TASK DIRECTIONS
Every line from the line containing "Crystal, Case, Method, Remark, Result" through the final line of the data is to be printed exactly; no other line is to appear.

SOURCE INFORMATION

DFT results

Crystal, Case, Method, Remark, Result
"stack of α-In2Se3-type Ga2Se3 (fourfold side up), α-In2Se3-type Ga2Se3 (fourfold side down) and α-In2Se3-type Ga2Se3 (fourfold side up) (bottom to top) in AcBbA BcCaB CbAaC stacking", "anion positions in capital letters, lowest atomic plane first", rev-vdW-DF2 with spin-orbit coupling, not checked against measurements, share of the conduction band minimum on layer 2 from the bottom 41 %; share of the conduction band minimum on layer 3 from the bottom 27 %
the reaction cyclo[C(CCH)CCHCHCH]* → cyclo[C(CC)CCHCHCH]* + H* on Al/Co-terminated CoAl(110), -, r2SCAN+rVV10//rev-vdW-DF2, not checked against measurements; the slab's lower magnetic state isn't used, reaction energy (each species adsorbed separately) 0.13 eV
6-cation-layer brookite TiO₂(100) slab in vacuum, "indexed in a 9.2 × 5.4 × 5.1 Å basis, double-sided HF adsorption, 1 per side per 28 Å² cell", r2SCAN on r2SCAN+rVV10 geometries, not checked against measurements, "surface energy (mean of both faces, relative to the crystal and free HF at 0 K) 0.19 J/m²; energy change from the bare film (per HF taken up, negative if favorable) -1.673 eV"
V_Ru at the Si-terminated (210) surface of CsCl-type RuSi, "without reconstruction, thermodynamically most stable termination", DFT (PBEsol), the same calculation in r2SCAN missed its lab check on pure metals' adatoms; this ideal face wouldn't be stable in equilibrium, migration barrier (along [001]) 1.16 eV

YOUR SOLUTION
Crystal, Case, Method, Remark, Result
"stack of α-In2Se3-type Ga2Se3 (fourfold side up), α-In2Se3-type Ga2Se3 (fourfold side down) and α-In2Se3-type Ga2Se3 (fourfold side up) (bottom to top) in AcBbA BcCaB CbAaC stacking", "anion positions in capital letters, lowest atomic plane first", rev-vdW-DF2 with spin-orbit coupling, not checked against measurements, share of the conduction band minimum on layer 2 from the bottom 41 %; share of the conduction band minimum on layer 3 from the bottom 27 %
the reaction cyclo[C(CCH)CCHCHCH]* → cyclo[C(CC)CCHCHCH]* + H* on Al/Co-terminated CoAl(110), -, r2SCAN+rVV10//rev-vdW-DF2, not checked against measurements; the slab's lower magnetic state isn't used, reaction energy (each species adsorbed separately) 0.13 eV
6-cation-layer brookite TiO₂(100) slab in vacuum, "indexed in a 9.2 × 5.4 × 5.1 Å basis, double-sided HF adsorption, 1 per side per 28 Å² cell", r2SCAN on r2SCAN+rVV10 geometries, not checked against measurements, "surface energy (mean of both faces, relative to the crystal and free HF at 0 K) 0.19 J/m²; energy change from the bare film (per HF taken up, negative if favorable) -1.673 eV"
V_Ru at the Si-terminated (210) surface of CsCl-type RuSi, "without reconstruction, thermodynamically most stable termination", DFT (PBEsol), the same calculation in r2SCAN missed its lab check on pure metals' adatoms; this ideal face wouldn't be stable in equilibrium, migration barrier (along [001]) 1.16 eV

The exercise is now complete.